**ASSIGNMENT:** Across the entries, count the lines that include "enthalpy" and report only that number.

[Stored items from a collection]
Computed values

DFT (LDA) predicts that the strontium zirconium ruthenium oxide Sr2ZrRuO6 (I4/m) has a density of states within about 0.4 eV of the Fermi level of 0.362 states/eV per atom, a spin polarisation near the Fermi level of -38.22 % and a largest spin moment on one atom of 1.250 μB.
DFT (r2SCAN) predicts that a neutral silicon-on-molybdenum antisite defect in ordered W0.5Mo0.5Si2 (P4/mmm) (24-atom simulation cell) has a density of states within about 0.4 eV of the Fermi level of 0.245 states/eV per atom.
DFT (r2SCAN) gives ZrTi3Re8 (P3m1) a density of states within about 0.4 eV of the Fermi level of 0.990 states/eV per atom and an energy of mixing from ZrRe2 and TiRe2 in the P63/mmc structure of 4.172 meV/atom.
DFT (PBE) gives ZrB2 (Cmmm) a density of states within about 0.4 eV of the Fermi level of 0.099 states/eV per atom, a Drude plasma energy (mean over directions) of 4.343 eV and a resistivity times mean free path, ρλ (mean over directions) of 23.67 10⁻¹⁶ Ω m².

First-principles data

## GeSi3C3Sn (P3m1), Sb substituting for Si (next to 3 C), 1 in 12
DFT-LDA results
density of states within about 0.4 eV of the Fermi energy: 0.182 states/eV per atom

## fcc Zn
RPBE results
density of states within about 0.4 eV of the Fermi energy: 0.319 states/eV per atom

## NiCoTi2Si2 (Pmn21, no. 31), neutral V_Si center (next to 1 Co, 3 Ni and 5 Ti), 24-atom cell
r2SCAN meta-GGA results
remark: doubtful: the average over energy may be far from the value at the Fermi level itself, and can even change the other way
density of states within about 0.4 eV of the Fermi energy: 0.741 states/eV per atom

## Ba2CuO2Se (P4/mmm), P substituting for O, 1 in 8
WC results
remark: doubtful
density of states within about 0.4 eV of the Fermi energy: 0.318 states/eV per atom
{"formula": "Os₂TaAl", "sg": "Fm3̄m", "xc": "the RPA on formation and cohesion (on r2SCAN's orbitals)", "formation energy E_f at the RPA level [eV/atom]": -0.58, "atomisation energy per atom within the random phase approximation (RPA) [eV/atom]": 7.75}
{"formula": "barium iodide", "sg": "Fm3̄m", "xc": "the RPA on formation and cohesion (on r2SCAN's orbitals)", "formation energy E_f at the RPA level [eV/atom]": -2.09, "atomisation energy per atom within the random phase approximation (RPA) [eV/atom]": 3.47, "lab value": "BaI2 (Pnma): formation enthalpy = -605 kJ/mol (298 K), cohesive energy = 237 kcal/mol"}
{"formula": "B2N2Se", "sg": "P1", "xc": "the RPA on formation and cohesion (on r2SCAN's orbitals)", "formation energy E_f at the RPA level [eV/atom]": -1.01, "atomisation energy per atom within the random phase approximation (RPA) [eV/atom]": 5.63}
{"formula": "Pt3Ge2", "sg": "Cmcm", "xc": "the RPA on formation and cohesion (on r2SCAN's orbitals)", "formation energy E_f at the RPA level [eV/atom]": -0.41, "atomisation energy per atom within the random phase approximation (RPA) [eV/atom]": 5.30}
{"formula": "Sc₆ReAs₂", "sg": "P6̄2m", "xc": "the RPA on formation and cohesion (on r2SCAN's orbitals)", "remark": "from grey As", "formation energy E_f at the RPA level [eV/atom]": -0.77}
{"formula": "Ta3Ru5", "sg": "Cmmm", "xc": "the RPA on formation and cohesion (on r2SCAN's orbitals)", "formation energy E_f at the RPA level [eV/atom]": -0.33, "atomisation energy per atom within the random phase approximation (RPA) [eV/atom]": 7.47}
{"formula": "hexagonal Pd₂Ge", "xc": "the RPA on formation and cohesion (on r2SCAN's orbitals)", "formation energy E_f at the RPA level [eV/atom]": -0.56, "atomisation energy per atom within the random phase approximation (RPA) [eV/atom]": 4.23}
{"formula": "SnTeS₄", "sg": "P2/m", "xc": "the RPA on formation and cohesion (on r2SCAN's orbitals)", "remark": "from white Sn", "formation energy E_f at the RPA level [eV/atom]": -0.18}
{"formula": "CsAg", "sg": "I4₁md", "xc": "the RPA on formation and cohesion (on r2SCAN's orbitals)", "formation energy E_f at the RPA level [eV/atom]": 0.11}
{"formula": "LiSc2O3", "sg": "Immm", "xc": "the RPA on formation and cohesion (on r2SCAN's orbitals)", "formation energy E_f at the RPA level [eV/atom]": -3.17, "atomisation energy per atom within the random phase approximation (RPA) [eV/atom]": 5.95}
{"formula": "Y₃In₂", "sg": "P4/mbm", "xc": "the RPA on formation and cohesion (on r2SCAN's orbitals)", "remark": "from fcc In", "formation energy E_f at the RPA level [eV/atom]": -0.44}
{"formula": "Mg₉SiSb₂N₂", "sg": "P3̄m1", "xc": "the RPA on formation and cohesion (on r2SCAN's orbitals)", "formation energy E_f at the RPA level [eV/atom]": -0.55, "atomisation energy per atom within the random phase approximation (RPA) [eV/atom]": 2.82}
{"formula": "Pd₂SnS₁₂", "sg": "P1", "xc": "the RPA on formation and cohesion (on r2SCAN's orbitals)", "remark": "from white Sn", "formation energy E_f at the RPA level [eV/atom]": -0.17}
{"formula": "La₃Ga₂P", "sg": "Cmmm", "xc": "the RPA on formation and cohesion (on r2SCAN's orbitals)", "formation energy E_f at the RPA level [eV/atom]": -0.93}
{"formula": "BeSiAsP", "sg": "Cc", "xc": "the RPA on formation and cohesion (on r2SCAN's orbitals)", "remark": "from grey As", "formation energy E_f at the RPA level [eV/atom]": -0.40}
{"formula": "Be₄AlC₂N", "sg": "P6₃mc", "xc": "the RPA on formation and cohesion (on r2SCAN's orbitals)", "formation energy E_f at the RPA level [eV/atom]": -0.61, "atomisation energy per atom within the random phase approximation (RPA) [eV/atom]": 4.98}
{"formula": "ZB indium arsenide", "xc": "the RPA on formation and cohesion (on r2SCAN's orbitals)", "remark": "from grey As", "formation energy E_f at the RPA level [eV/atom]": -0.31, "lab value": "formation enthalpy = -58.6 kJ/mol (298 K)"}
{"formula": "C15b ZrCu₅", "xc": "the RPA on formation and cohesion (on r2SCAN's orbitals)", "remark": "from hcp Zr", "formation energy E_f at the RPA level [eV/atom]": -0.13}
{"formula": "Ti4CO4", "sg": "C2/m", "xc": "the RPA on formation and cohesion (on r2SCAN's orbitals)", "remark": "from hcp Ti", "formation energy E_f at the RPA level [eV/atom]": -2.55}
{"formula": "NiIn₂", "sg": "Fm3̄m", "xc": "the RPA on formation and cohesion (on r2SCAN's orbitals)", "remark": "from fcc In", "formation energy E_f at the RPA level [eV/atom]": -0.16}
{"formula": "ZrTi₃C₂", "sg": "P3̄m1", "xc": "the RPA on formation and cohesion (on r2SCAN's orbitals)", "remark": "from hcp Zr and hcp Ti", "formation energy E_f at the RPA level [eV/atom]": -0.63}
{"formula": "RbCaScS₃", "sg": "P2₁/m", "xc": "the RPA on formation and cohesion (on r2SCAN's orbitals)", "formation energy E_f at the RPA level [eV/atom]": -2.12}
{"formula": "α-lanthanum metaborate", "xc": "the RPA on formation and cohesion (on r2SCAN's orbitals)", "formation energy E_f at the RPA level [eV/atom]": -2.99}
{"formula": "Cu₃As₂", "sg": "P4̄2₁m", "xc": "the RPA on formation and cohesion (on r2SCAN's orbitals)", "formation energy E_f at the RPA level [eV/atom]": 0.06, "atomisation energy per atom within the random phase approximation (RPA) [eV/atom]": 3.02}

**WRITTEN RESPONSE:** 2